**Brief:** Restate word for word the run of lines that begins at the one containing "Q: What does r2SCAN" and ends at the last line of the listing.
↓
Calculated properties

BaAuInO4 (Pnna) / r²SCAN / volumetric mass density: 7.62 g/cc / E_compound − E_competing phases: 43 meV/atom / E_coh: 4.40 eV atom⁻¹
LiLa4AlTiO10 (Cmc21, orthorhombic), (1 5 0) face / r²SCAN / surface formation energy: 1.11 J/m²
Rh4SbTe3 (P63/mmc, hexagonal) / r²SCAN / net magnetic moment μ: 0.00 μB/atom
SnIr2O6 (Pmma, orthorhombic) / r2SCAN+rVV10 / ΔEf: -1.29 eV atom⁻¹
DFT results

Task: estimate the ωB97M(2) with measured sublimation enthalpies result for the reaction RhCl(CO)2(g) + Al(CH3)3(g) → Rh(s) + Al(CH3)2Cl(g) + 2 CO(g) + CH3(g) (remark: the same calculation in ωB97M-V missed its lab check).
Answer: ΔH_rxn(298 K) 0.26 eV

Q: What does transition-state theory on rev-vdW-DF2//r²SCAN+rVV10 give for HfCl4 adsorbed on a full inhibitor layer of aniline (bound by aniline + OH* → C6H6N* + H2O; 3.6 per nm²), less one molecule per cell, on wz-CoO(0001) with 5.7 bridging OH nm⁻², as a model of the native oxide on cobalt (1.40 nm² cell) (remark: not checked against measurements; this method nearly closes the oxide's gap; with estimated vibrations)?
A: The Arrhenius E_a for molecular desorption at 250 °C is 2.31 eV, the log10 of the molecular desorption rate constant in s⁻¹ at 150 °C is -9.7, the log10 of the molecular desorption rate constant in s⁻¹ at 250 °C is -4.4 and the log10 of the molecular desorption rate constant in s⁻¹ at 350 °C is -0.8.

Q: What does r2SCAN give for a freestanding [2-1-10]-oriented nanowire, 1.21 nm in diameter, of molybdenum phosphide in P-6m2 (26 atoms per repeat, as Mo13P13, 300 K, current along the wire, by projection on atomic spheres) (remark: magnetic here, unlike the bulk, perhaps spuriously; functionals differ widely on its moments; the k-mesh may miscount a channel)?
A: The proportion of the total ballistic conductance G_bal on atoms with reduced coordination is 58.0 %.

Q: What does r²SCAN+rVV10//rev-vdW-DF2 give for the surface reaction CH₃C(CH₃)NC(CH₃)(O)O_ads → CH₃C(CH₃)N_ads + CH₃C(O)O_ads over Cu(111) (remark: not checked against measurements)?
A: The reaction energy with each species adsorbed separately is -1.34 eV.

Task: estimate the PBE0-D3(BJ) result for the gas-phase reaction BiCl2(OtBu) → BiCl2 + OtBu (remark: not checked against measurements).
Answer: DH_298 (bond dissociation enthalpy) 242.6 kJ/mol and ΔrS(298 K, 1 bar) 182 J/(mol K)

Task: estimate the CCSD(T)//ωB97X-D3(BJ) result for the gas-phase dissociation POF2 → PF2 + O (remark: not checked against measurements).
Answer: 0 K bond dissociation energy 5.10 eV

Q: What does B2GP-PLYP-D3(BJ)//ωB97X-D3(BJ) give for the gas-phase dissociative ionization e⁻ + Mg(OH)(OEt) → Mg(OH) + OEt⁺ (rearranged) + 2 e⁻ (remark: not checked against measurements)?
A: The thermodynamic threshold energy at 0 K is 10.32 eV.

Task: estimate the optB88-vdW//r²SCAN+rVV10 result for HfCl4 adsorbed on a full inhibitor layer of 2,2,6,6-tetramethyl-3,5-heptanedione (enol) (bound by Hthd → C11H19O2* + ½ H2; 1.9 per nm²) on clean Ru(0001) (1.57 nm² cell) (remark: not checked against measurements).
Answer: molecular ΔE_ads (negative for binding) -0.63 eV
↑
**Response area:**
Q: What does r2SCAN give for a freestanding [2-1-10]-oriented nanowire, 1.21 nm in diameter, of molybdenum phosphide in P-6m2 (26 atoms per repeat, as Mo13P13, 300 K, current along the wire, by projection on atomic spheres) (remark: magnetic here, unlike the bulk, perhaps spuriously; functionals differ widely on its moments; the k-mesh may miscount a channel)?
A: The proportion of the total ballistic conductance G_bal on atoms with reduced coordination is 58.0 %.

Q: What does r²SCAN+rVV10//rev-vdW-DF2 give for the surface reaction CH₃C(CH₃)NC(CH₃)(O)O_ads → CH₃C(CH₃)N_ads + CH₃C(O)O_ads over Cu(111) (remark: not checked against measurements)?
A: The reaction energy with each species adsorbed separately is -1.34 eV.

Task: estimate the PBE0-D3(BJ) result for the gas-phase reaction BiCl2(OtBu) → BiCl2 + OtBu (remark: not checked against measurements).
Answer: DH_298 (bond dissociation enthalpy) 242.6 kJ/mol and ΔrS(298 K, 1 bar) 182 J/(mol K)

Task: estimate the CCSD(T)//ωB97X-D3(BJ) result for the gas-phase dissociation POF2 → PF2 + O (remark: not checked against measurements).
Answer: 0 K bond dissociation energy 5.10 eV

Q: What does B2GP-PLYP-D3(BJ)//ωB97X-D3(BJ) give for the gas-phase dissociative ionization e⁻ + Mg(OH)(OEt) → Mg(OH) + OEt⁺ (rearranged) + 2 e⁻ (remark: not checked against measurements)?
A: The thermodynamic threshold energy at 0 K is 10.32 eV.

Task: estimate the optB88-vdW//r²SCAN+rVV10 result for HfCl4 adsorbed on a full inhibitor layer of 2,2,6,6-tetramethyl-3,5-heptanedione (enol) (bound by Hthd → C11H19O2* + ½ H2; 1.9 per nm²) on clean Ru(0001) (1.57 nm² cell) (remark: not checked against measurements).
Answer: molecular ΔE_ads (negative for binding) -0.63 eV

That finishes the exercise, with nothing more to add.